• Your goal
Output only the lines of the entries that follow, starting at the one with "Answer: elastic modulus 129 GPa" and running down to the one with "Answer: elastic modulus 93 GPa", both included and unchanged.

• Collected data
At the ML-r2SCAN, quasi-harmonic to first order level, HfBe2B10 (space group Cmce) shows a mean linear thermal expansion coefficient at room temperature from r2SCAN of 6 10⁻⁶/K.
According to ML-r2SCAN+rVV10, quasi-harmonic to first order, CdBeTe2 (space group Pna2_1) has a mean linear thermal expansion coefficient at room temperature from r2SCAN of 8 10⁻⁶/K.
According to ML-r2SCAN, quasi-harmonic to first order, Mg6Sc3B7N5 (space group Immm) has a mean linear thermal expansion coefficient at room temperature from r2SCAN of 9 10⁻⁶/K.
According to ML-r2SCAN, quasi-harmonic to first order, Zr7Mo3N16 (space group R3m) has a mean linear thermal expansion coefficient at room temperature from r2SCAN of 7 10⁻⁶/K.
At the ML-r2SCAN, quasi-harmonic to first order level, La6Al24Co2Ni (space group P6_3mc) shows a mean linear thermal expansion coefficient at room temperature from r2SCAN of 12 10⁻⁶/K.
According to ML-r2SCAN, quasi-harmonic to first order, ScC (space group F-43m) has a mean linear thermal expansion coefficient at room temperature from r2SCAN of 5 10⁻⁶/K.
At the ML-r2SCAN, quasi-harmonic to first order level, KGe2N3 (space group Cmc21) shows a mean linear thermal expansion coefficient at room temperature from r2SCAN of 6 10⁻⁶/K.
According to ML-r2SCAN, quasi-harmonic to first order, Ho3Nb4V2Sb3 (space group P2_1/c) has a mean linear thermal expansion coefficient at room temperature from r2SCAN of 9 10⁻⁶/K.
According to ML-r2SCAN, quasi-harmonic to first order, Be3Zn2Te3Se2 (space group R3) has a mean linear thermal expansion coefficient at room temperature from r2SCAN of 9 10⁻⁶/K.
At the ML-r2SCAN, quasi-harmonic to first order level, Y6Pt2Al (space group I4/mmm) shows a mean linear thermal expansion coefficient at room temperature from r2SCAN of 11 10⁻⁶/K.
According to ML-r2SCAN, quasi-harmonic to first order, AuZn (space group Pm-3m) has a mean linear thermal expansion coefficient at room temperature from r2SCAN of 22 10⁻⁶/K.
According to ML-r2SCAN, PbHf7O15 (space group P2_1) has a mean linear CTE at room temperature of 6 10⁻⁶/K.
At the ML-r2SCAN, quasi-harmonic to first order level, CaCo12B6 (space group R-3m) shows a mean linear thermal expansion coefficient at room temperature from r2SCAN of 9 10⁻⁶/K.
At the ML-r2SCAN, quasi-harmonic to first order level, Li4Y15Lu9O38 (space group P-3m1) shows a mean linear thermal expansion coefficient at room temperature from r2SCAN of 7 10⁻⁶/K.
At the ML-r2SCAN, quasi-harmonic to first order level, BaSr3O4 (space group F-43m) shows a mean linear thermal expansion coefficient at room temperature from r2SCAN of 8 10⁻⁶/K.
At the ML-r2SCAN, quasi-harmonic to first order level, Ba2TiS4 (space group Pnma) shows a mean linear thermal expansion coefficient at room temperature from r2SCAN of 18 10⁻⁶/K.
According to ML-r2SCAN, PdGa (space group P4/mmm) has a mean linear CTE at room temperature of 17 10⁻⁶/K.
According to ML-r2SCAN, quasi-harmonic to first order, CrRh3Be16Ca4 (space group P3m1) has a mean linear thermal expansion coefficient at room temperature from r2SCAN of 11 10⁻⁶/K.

...

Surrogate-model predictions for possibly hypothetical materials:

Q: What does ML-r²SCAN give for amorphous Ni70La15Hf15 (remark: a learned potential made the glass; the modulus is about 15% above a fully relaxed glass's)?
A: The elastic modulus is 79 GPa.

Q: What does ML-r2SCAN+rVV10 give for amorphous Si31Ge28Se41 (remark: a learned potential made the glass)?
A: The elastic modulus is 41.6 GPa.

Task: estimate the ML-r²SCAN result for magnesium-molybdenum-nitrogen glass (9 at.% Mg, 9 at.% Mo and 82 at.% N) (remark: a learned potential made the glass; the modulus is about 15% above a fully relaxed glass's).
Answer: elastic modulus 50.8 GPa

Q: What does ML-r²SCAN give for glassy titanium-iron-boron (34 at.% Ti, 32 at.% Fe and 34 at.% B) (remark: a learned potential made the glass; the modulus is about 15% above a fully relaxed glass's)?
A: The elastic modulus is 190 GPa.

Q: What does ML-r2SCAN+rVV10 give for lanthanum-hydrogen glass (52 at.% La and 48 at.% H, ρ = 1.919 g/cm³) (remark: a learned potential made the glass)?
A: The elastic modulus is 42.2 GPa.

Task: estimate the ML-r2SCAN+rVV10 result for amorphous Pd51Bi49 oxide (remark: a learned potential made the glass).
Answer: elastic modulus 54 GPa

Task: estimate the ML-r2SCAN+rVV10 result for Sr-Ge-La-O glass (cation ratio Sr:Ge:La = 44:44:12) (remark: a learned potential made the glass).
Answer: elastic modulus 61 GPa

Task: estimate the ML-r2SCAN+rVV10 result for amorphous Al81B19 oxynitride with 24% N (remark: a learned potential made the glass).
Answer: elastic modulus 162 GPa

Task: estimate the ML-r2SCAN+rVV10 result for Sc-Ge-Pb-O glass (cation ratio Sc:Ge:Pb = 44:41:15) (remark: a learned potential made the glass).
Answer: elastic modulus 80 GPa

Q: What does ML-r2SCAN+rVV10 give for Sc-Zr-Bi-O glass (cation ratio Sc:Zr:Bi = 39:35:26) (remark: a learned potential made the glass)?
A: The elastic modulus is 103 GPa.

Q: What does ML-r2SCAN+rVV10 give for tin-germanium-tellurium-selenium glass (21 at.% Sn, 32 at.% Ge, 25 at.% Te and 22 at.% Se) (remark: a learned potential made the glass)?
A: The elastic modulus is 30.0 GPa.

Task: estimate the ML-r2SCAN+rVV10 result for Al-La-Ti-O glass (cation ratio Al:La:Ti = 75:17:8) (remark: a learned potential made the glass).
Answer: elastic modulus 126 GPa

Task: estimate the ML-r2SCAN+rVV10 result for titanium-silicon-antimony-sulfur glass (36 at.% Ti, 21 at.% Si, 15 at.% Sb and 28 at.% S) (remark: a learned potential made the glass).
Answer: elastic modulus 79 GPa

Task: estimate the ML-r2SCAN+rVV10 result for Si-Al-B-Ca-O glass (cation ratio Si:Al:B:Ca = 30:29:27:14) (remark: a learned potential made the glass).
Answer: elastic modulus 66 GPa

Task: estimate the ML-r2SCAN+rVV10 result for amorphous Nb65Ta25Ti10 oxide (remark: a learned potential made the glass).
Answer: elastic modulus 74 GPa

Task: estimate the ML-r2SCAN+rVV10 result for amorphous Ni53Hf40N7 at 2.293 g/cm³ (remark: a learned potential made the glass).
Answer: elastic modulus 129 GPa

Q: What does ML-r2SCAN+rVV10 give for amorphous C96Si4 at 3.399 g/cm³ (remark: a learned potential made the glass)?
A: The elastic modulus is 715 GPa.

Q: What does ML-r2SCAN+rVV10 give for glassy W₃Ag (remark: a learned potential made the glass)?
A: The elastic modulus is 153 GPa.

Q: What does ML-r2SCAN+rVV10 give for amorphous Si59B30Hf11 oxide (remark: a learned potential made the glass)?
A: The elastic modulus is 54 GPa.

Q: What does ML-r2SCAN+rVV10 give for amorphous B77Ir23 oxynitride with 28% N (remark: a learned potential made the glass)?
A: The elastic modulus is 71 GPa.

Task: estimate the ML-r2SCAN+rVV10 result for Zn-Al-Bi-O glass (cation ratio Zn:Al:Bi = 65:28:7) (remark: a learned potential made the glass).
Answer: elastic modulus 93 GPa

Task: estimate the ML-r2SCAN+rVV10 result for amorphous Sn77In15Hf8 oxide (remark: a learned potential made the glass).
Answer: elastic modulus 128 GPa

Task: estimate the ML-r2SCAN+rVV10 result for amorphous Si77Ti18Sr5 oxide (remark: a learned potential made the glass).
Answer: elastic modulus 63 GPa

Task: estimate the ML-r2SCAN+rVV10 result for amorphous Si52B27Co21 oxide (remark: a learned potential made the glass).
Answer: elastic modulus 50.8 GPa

• Answer box
Answer: elastic modulus 129 GPa

Q: What does ML-r2SCAN+rVV10 give for amorphous C96Si4 at 3.399 g/cm³ (remark: a learned potential made the glass)?
A: The elastic modulus is 715 GPa.

Q: What does ML-r2SCAN+rVV10 give for glassy W₃Ag (remark: a learned potential made the glass)?
A: The elastic modulus is 153 GPa.

Q: What does ML-r2SCAN+rVV10 give for amorphous Si59B30Hf11 oxide (remark: a learned potential made the glass)?
A: The elastic modulus is 54 GPa.

Q: What does ML-r2SCAN+rVV10 give for amorphous B77Ir23 oxynitride with 28% N (remark: a learned potential made the glass)?
A: The elastic modulus is 71 GPa.

Task: estimate the ML-r2SCAN+rVV10 result for Zn-Al-Bi-O glass (cation ratio Zn:Al:Bi = 65:28:7) (remark: a learned potential made the glass).
Answer: elastic modulus 93 GPa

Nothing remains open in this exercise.